WHAT TO WORK ON ▸
Your task is to output every record exactly as it is given.

INPUT FOR THIS TASK ▸
trigonal Hf3Mo2WC3N3 (space group P31m, no. 157)
functional: PBEsol
lattice constant a: 5.144 angstrom
lattice constant c: 5.736 angstrom
ρ: 12.50 g/cm^3
⟨d_NN⟩: 2.196 angstrom
min. W–1NN distance: 2.152 angstrom
maximum distance from W to its first-shell neighbors: 2.179 angstrom

monoclinic AgHgSbS3 (space group Cc, no. 9), on the lattice of AgHgAsS3
functional: LDA
electron effective mass: 0.51 m_0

WRITTEN ANSWER ▸
trigonal Hf3Mo2WC3N3 (space group P31m, no. 157)
functional: PBEsol
lattice constant a: 5.144 angstrom
lattice constant c: 5.736 angstrom
ρ: 12.50 g/cm^3
⟨d_NN⟩: 2.196 angstrom
min. W–1NN distance: 2.152 angstrom
maximum distance from W to its first-shell neighbors: 2.179 angstrom

monoclinic AgHgSbS3 (space group Cc, no. 9), on the lattice of AgHgAsS3
functional: LDA
electron effective mass: 0.51 m_0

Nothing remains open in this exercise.